▶ _Task to carry out_
Look through the material below. Copy each line that contains the string "found".

▶ _Data_
Laboratory data

Researchers measured BiONO3 and found that its density is 4.928 g/cm³.

Researchers measured Cu1.79S (digenite, deformed fluorite, cubic, Cu-rich side, 298 K) and found that its density is 5.605 g/cm³.

When Fe (bc cubic, 293 K) is measured, the density is 7.86 g/cm³.

When SiC (ceramic, hot-pressed, dense, <1% foreign phase) is measured, the density is 3.2 g/cm³.

When PtBe12 is measured, the density is 4.521 g/cm³.

When Ca5(PO4)3F (fluorapatite) is measured, the density is 3.16 g/cm³.

When Ca2Mg5Si8O22(OH)2 (tremolite, 298 K) is measured, the density is 2.976 g/cm³.

When CaCO3 (powder, typical pigment, from specific gravity) is measured, the density is 2.7 g/cm³.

▶ _Solution to this task_
Researchers measured BiONO3 and found that its density is 4.928 g/cm³.
Researchers measured Cu1.79S (digenite, deformed fluorite, cubic, Cu-rich side, 298 K) and found that its density is 5.605 g/cm³.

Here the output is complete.